Your goal ->
Write out again each line of the material below, unchanged, from the first one to the line that holds "Ni 5.732 7.263 16.044".

Study material ->
Ni 2.896 8.061 13.06
Ni 5.731 8.061 13.084
Ni 8.566 8.062 13.061
Ni 2.887 1.823 14.25
Ni 5.732 1.835 14.241
Ni 8.576 1.823 14.25
Al 1.436 6.296 14.225
Al 4.314 6.32 14.35
Al 7.15 6.319 14.35
Al 1.436 9.031 14.915
Al 4.304 9.027 14.939
Al 7.159 9.027 14.939
Ni 0.022 4.476 15.066
Ni 2.85 4.476 15.067
Ni 5.732 4.457 15.099
Al 1.436 2.687 15.976
Al 4.298 2.695 15.983
Al 7.165 2.695 15.984
Ni 0.032 7.254 15.99
Ni 2.839 7.254 15.99
Ni 5.732 7.263 16.044
Ni 0.006 0.859 16.799
Ni 2.865 0.858 16.799
Ni 5.731 0.863 16.814
Al 1.435 5.421 16.909
Al 4.295 5.42 16.922
Al 7.167 5.42 16.922
Ni 0.009 3.606 17.785
Ni 2.861 3.607 17.785
Ni 5.73 3.598 17.794
Al 1.435 8.143 17.792
Al 4.288 8.141 17.793
Al 7.173 8.141 17.794
Al 1.435 1.776 18.654
Al 4.294 1.774 18.655
Al 7.167 1.775 18.655
Ni 0.008 6.343 18.746
Ni 2.861 6.343 18.746
Ni 5.73 6.348 18.743
Al 1.434 4.514 19.604
Al 4.296 4.517 19.602
Al 7.163 4.517 19.602
Ni 0.004 9.04 19.596
Ni 2.864 9.04 19.595
Ni 5.73 9.043 19.594
Ni 0.002 2.687 20.461
Ni 2.866 2.687 20.461
Ni 5.729 2.688 20.455
Al 4.297 7.258 20.548
Al 7.162 7.258 20.548
Al 1.433 7.257 20.55
Al 1.433 0.883 21.399
Al 4.297 0.882 21.397
Al 7.16 0.883 21.397
Ni 0.002 5.432 21.417
Ni 2.865 5.432 21.418
Ni 5.729 5.435 21.41
Al 1.433 3.614 22.289
Al 4.297 3.615 22.287
Al 7.16 3.615 22.287
Ni 0.001 8.169 22.403
Ni 2.865 8.169 22.404
Ni 5.728 8.171 22.405
Ni -0.001 1.764 23.172
Ni 2.865 1.763 23.172
Ni 5.728 1.765 23.169
Al 1.432 6.337 23.229
Al 4.297 6.338 23.227
Al 7.159 6.338 23.227
Ni 2.865 4.569 24.133
Ni 5.728 4.568 24.132
Ni 8.59 4.568 24.133

A periodic cell (Al83Ni84P), relaxed in r2SCAN with the first 24 atoms held:
168
Lattice="8.5913 0 0 0 9.056 0 0 0 26.1439" pbc="T T T"
Ni 0 1.01 0
Ni 2.864 1.01 0
Ni 5.728 1.01 0
Al 1.432 5.395 0
Al 4.296 5.395 0
Al 7.159 5.395 0
Ni 0 7.196 1.179
Ni 2.864 7.196 1.179
Ni 5.728 7.196 1.179
Al 1.432 2.71 1.275
Al 4.296 2.71 1.275
Al 7.159 2.71 1.275
Al 1.432 0.002 1.853
Al 4.296 0.002 1.853
Al 7.159 0.002 1.853
Al 1.432 0.002 24.291
Al 4.296 0.002 24.291
Al 7.159 0.002 24.291
Al 1.432 2.71 24.869
Al 4.296 2.71 24.869
Al 7.159 2.71 24.869
Ni 0 7.196 24.965
Ni 2.864 7.196 24.965
Ni 5.728 7.196 24.965
Ni 0 4.574 2.004
Ni 2.864 4.574 2.005
Ni 5.728 4.574 2.004
Al 1.432 6.347 2.909
Al 4.296 6.347 2.908
Al 7.16 6.347 2.908
Ni 0 1.773 2.965
Ni 2.864 1.773 2.965
Ni 5.728 1.773 2.966
Ni 0.002 8.182 3.734
Ni 2.865 8.182 3.734
Ni 5.729 8.182 3.732
Al 1.433 3.631 3.844
Al 4.297 3.629 3.845
Al 7.16 3.629 3.845
Al 1.433 0.902 4.732
Al 4.295 0.901 4.734
Al 7.161 0.901 4.734
Ni 0.001 5.457 4.715
Ni 2.865 5.456 4.716
Ni 5.729 5.455 4.711
Al 1.433 7.281 5.586
Al 4.299 7.281 5.58
Al 7.159 7.281 5.58
Ni 0.004 2.709 5.668
Ni 2.863 2.71 5.668
Ni 5.729 2.707 5.67
Ni 0.007 0.01 6.529
Ni 2.86 0.01 6.529
Ni 5.729 0.015 6.529
Al 1.433 4.548 6.515
Al 4.298 4.546 6.512
Al 7.16 4.547 6.512
Ni 2.868 6.374 7.378
Ni 5.73 6.373 7.383
Ni 8.59 6.375 7.378
Al 1.434 1.798 7.475
Al 4.292 1.801 7.47
Al 7.167 1.801 7.47
Ni 2.868 3.648 8.307
Ni 5.73 3.643 8.309
Ni 8.59 3.648 8.307
Al 4.3 8.183 8.318
Al 7.16 8.183 8.318
Al 1.435 8.187 8.362
Al 1.434 5.462 9.204
Al 4.305 5.45 9.209
Al 7.156 5.451 9.209
Ni 2.881 0.902 9.313
Ni 5.729 0.895 9.319
Ni 8.578 0.901 9.314
Al 1.434 2.749 10.093
Al 4.315 2.759 10.104
Al 7.147 2.757 10.107
Ni 2.914 7.259 10.059
Ni 5.731 7.301 10.098
Ni 8.548 7.261 10.058
Ni 0.011 4.531 11.053
Ni 2.859 4.533 11.05
Ni 5.731 4.519 11.074
Al 4.27 0.006 11.201
Al 7.188 0.005 11.201
Ni 8.577 1.945 11.818
Ni 2.885 1.954 11.817
Al 4.295 6.381 11.809
Al 7.169 6.383 11.808
Al 1.435 6.471 11.756
Ni 5.729 1.879 11.855
P 1.441 0.67 12.799
Al 4.296 3.621 13.076
Al 7.169 3.619 13.075
Al 1.436 3.703 13.062
Ni 5.732 8.077 13.085
Ni 0.007 8.026 13.156
Ni 2.867 8.019 13.159
Ni 5.732 1.779 14.242
Ni 0.033 1.745 14.252
Ni 2.842 1.749 14.252
Al 1.437 6.282 14.362
Al 4.314 6.294 14.365
Al 7.153 6.296 14.364
Al 4.329 8.983 15.016
Al 7.136 8.983 15.016
Ni 0.009 4.417 15.085
Ni 2.865 4.417 15.085
Ni 5.734 4.422 15.081
Al 1.437 8.949 15.165
Al 1.437 2.657 16.014
Al 4.308 2.657 15.992
Al 7.158 2.656 15.991
Ni 2.884 7.204 16.085
Ni 5.733 7.206 16.1
Ni 8.581 7.204 16.086
Ni 2.896 0.849 16.866
Ni 5.732 0.843 16.866
Ni 8.568 0.849 16.865
Al 1.436 5.37 16.945
Al 4.301 5.365 16.943
Al 7.163 5.365 16.943
Ni -0.001 3.558 17.813
Ni 2.873 3.557 17.812
Ni 5.731 3.557 17.811
Al 1.436 8.114 17.855
Al 4.301 8.114 17.85
Al 7.162 8.114 17.851
Al 1.435 1.745 18.693
Al 4.301 1.749 18.702
Al 7.161 1.749 18.702
Ni 0.003 6.305 18.767
Ni 2.868 6.306 18.767
Ni 5.73 6.305 18.771
Al 1.435 4.485 19.62
Al 4.298 4.485 19.623
Al 7.162 4.485 19.623
Ni 0.002 9.016 19.646
Ni 2.867 9.016 19.647
Ni 5.73 9.017 19.647
Ni 0.004 2.669 20.489
Ni 2.864 2.668 20.489
Ni 5.73 2.669 20.489
Al 1.434 7.23 20.569
Al 4.298 7.231 20.57
Al 7.161 7.231 20.569
Al 1.433 0.869 21.426
Al 4.297 0.87 21.427
Al 7.161 0.87 21.427
Ni 0.003 5.414 21.425
Ni 2.864 5.414 21.425
Ni 5.729 5.413 21.424
Al 1.433 3.606 22.304
Al 4.296 3.606 22.303
Al 7.161 3.606 22.303
Ni 0.001 8.156 22.412
Ni 2.865 8.156 22.413
Ni 5.729 8.156 22.413
Ni 0 1.759 23.185
Ni 2.864 1.759 23.185
Ni 5.728 1.759 23.184
Al 1.433 6.328 23.237
Al 4.296 6.327 23.236
Al 7.16 6.327 23.236
Ni 0.001 4.566 24.142
Ni 2.864 4.567 24.142
Ni 5.728 4.566 24.141

A periodic cell (Al83Ni84P), relaxed in r2SCAN with the first 24 atoms held:
168
Lattice="8.5913 0 0 0 9.056 0 0 0 26.1439" pbc="T T T"
Ni 0 1.01 0
Ni 2.864 1.01 0
Ni 5.728 1.01 0
Al 1.432 5.395 0
Al 4.296 5.395 0
Al 7.159 5.395 0
Ni 0 7.196 1.179
Ni 2.864 7.196 1.179
Ni 5.728 7.196 1.179
Al 1.432 2.71 1.275
Al 4.296 2.71 1.275
Al 7.159 2.71 1.275
Al 1.432 0.002 1.853
Al 4.296 0.002 1.853
Al 7.159 0.002 1.853
Al 1.432 0.002 24.291
Al 4.296 0.002 24.291
Al 7.159 0.002 24.291
Al 1.432 2.71 24.869
Al 4.296 2.71 24.869
Al 7.159 2.71 24.869
Ni 0 7.196 24.965
Ni 2.864 7.196 24.965
Ni 5.728 7.196 24.965
Ni 0 4.574 2.012
Ni 2.864 4.574 2.012
Ni 5.728 4.573 2.01
Al 1.432 6.346 2.921
Al 4.297 6.344 2.92
Al 7.159 6.344 2.92
Ni 2.868 1.773 2.965
Ni 5.727 1.776 2.969
Ni 8.587 1.773 2.965
Ni 2.871 8.183 3.739
Ni 5.729 8.183 3.735
Ni 8.586 8.183 3.739
Al 1.432 3.632 3.855
Al 4.299 3.631 3.858
Al 7.157 3.631 3.858
Al 1.432 0.903 4.728
Al 4.307 0.908 4.745
Al 7.15 0.908 4.745
Ni 2.868 5.449 4.739
Ni 5.729 5.449 4.737
Ni 8.59 5.449 4.739
Al 1.433 7.283 5.588
Al 4.308 7.284 5.597
Al 7.15 7.283 5.597
Ni 2.869 2.712 5.675
Ni 5.729 2.725 5.704
Ni 8.589 2.712 5.675
Ni 2.876 0.015 6.518
Ni 8.581 0.015 6.518
Ni 5.73 0.028 6.571
Al 1.434 4.548 6.553
Al 4.28 4.544 6.563
Al 7.178 4.543 6.563
Al 1.433 1.788 7.428
Ni 2.87 6.406 7.394
Ni 5.729 6.376 7.414
Ni 8.587 6.405 7.394
Al 4.288 1.815 7.502
Al 7.171 1.816 7.503
Ni 5.729 3.653 8.346
Al 1.434 8.215 8.334
Ni 0.08 3.596 8.442
Ni 2.788 3.596 8.442
Al 4.288 8.207 8.362
Al 7.173 8.207 8.362
Al 1.435 5.54 9.198
Al 4.285 5.465 9.229
Al 7.175 5.465 9.229
Ni 5.73 0.896 9.359
Ni 0.084 0.989 9.385
Ni 2.783 0.989 9.384
P 1.435 2.744 10.114
Ni 5.731 7.319 10.137
Ni 0.012 7.351 10.128
Ni 2.86 7.35 10.127
Al 4.348 2.746 10.164
Al 7.112 2.746 10.163
Ni 0.091 4.438 11.009
Ni 2.781 4.438 11.009
Ni 5.73 4.527 11.07
Al 4.276 0.046 11.259
Al 7.185 0.046 11.259
Al 1.435 9.026 11.314
Ni 0.117 1.975 11.793
Ni 2.751 1.975 11.792
Al 1.436 6.335 11.806
Al 4.277 6.346 11.796
Al 7.186 6.346 11.796
Ni 5.731 1.885 11.903
Al 1.437 3.693 13.147
Al 4.29 3.651 13.061
Al 7.173 3.651 13.06
Ni 2.88 8.002 13.105
Ni 8.583 8.002 13.105
Ni 5.732 8.051 13.071
Ni 2.875 1.799 14.186
Ni 5.732 1.817 14.25
Ni 8.589 1.8 14.187
Al 4.31 6.311 14.348
Al 7.154 6.311 14.348
Al 1.437 6.312 14.359
Al 1.436 9.016 14.936
Al 4.306 9.015 14.942
Al 7.158 9.015 14.942
Ni 5.732 4.441 15.077
Ni 2.88 4.455 15.096
Ni 8.584 4.455 15.096
Al 1.436 2.669 15.951
Al 4.292 2.672 15.969
Al 7.171 2.672 15.969
Ni -0.001 7.252 16.047
Ni 2.873 7.252 16.047
Ni 5.732 7.254 16.054
Ni 0.007 0.852 16.798
Ni 2.864 0.852 16.798
Ni 5.731 0.855 16.815
Al 1.435 5.405 16.93
Al 4.303 5.403 16.929
Al 7.16 5.403 16.929
Ni 0.006 3.579 17.782
Ni 2.865 3.579 17.782
Ni 5.731 3.576 17.787
Al 1.435 8.138 17.813
Al 4.297 8.139 17.817
Al 7.165 8.139 17.816
Al 1.435 1.762 18.654
Al 4.295 1.763 18.659
Al 7.166 1.763 18.659
Ni 0.003 6.336 18.757
Ni 2.866 6.335 18.757
Ni 5.73 6.334 18.755
Al 1.434 4.503 19.601
Al 4.297 4.503 19.601
Al 7.162 4.503 19.601
Ni 0.005 9.035 19.618
Ni 2.863 9.035 19.618
Ni 5.73 9.039 19.611
Ni 0.003 2.679 20.459
Ni 2.865 2.679 20.459
Ni 5.73 2.679 20.46
Al 1.434 7.249 20.557
Al 4.298 7.251 20.556
Al 7.16 7.251 20.556
Al 1.433 0.88 21.408
Al 4.297 0.88 21.406
Al 7.161 0.88 21.406
Ni 0.001 5.425 21.413
Ni 2.865 5.425 21.413
Ni 5.729 5.425 21.412
Al 1.433 3.611 22.288
Al 4.297 3.61 22.288
Al 7.16 3.61 22.288
Ni 0.001 8.166 22.408
Ni 2.865 8.166 22.408
Ni 5.729 8.167 22.407
Ni 0 1.764 23.175
Ni 2.865 1.764 23.175
Ni 5.728 1.764 23.174
Al 1.432 6.334 23.229
Al 4.297 6.334 23.228
Al 7.16 6.334 23.228
Ni 0 4.567 24.132
Ni 2.864 4.567 24.132
Ni 5.728 4.567 24.133

A periodic cell (Al83Ni84P), relaxed in r2SCAN with the first 24 atoms held:
168
Lattice="8.5913 0 0 0 9.056 0 0 0 26.1439" pbc="T T T"
Ni 0 1.01 0
Ni 2.864 1.01 0
Ni 5.728 1.01 0
Al 1.432 5.395 0
Al 4.296 5.395 0
Al 7.159 5.395 0
Ni 0 7.196 1.179
Ni 2.864 7.196 1.179
Ni 5.728 7.196 1.179
Al 1.432 2.71 1.275
Al 4.296 2.71 1.275
Al 7.159 2.71 1.275
Al 1.432 0.002 1.853
Al 4.296 0.002 1.853
Al 7.159 0.002 1.853
Al 1.432 0.002 24.291
Al 4.296 0.002 24.291
Al 7.159 0.002 24.291
Al 1.432 2.71 24.869
Al 4.296 2.71 24.869
Al 7.159 2.71 24.869
Ni 0 7.196 24.965
Ni 2.864 7.196 24.965
Ni 5.728 7.196 24.965
Ni 0 4.572 2.007
Ni 2.865 4.572 2.007
Ni 5.728 4.572 2.007
Al 1.432 6.341 2.917
Al 4.296 6.341 2.916
Al 7.16 6.341 2.916
Ni -0.001 1.77 2.97
Ni 2.864 1.769 2.97
Ni 5.727 1.766 2.966
Ni 0.001 8.172 3.741
Ni 2.865 8.172 3.741
Ni 5.728 8.171 3.74
Al 1.433 3.624 3.849
Al 7.158 3.623 3.85
Al 4.298 3.623 3.85
Al 1.433 0.888 4.736
Al 4.298 0.89 4.737
Al 7.158 0.89 4.737
Ni 0 5.441 4.73
Ni 2.867 5.441 4.73
Ni 5.729 5.441 4.727
Al 1.433 7.261 5.6
Al 4.297 7.262 5.598
Al 7.16 7.262 5.598
Ni 2.869 2.696 5.665
Ni 5.729 2.7 5.679
Ni 8.589 2.696 5.665
Ni 5.729 0 6.533
Al 1.433 4.528 6.535
Al 4.301 4.528 6.54
Al 7.157 4.528 6.54
Ni 2.87 9.052 6.53
Ni 8.588 9.052 6.53
Ni 0.001 6.349 7.416
Ni 2.866 6.349 7.416
Ni 5.729 6.355 7.406
Al 1.433 1.786 7.463
Al 4.303 1.793 7.482
Al 7.156 1.793 7.482
Ni 2.867 3.616 8.331
Ni 8.59 3.616 8.33
Al 1.434 8.17 8.33
Al 4.308 8.168 8.335
Al 7.152 8.168 8.334
Ni 5.73 3.624 8.371
Al 4.28 5.423 9.246
Al 7.18 5.422 9.247
Ni 2.879 0.894 9.327
Ni 5.73 0.892 9.35
Ni 8.579 0.893 9.326
Al 1.433 5.424 9.253
Al 1.434 2.704 10.083
Ni 2.879 7.305 10.09
Ni 5.732 7.27 10.116
Ni 8.582 7.306 10.09
Al 4.283 2.73 10.173
Al 7.178 2.732 10.175
Ni 5.728 4.487 11.062
Al 1.435 -0.001 11.182
Al 4.294 0.007 11.226
Al 7.166 0.006 11.226
Ni 0.107 4.43 11.237
Ni 2.771 4.434 11.225
Al 4.288 6.339 11.801
Al 7.175 6.338 11.801
Al 1.436 6.418 11.783
Ni 0.061 1.884 11.891
Ni 2.806 1.886 11.892
Ni 5.729 1.861 11.888
P 1.435 3.481 13.072
Al 4.345 3.646 13.073
Al 7.114 3.643 13.072
Ni 0.014 8.048 13.073
Ni 2.859 8.045 13.071
Ni 5.732 8.038 13.073
Ni 0.064 1.881 14.256
Ni 2.81 1.885 14.258
Ni 5.731 1.86 14.26
Al 4.289 6.34 14.346
Al 7.178 6.337 14.346
Al 1.438 6.419 14.364
Al 4.295 0.005 14.921
Al 7.168 0.005 14.921
Ni 0.115 4.427 14.899
Ni 2.775 4.434 14.923
Al 1.437 9.055 14.964
Ni 5.729 4.486 15.085
Al 4.285 2.73 15.974
Al 7.181 2.733 15.97
Ni 5.734 7.268 16.031
Al 1.436 2.704 16.063
Ni 2.88 7.304 16.059
Ni 8.584 7.306 16.058
Ni 2.881 0.893 16.82
Ni 5.733 0.891 16.797
Ni 8.581 0.894 16.821
Al 1.434 5.424 16.893
Al 4.281 5.423 16.9
Al 7.182 5.422 16.899
Ni 0.001 3.616 17.817
Ni 2.869 3.616 17.815
Ni 5.732 3.624 17.776
Al 1.435 8.169 17.816
Al 4.309 8.167 17.811
Al 7.153 8.167 17.812
Al 1.435 1.786 18.683
Al 4.304 1.793 18.663
Al 7.158 1.793 18.664
Ni 0.002 6.348 18.73
Ni 2.867 6.348 18.731
Ni 5.73 6.354 18.741
Ni 5.73 0.001 19.612
Al 1.434 4.527 19.61
Al 4.302 4.528 19.605
Al 7.158 4.528 19.605
Ni 2.871 9.052 19.615
Ni 8.589 9.052 19.615
Ni -0.001 2.696 20.48
Ni 2.869 2.697 20.479
Ni 5.73 2.701 20.465
Al 1.434 7.261 20.545
Al 4.298 7.262 20.547
Al 7.161 7.262 20.547
Al 1.433 0.889 21.409
Al 4.299 0.891 21.408
Al 7.159 0.891 21.408
Ni 0 5.441 21.415
Ni 2.867 5.44 21.414
Ni 5.729 5.441 21.417
Al 1.433 3.624 22.295
Al 4.298 3.623 22.294
Al 7.159 3.623 22.294
Ni 0.001 8.172 22.402
Ni 2.865 8.172 22.402
Ni 5.728 8.171 22.404
Ni -0.001 1.771 23.173
Ni 2.865 1.771 23.173
Ni 5.728 1.767 23.177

Solution to the exercise ->
Ni 2.896 8.061 13.06
Ni 5.731 8.061 13.084
Ni 8.566 8.062 13.061
Ni 2.887 1.823 14.25
Ni 5.732 1.835 14.241
Ni 8.576 1.823 14.25
Al 1.436 6.296 14.225
Al 4.314 6.32 14.35
Al 7.15 6.319 14.35
Al 1.436 9.031 14.915
Al 4.304 9.027 14.939
Al 7.159 9.027 14.939
Ni 0.022 4.476 15.066
Ni 2.85 4.476 15.067
Ni 5.732 4.457 15.099
Al 1.436 2.687 15.976
Al 4.298 2.695 15.983
Al 7.165 2.695 15.984
Ni 0.032 7.254 15.99
Ni 2.839 7.254 15.99
Ni 5.732 7.263 16.044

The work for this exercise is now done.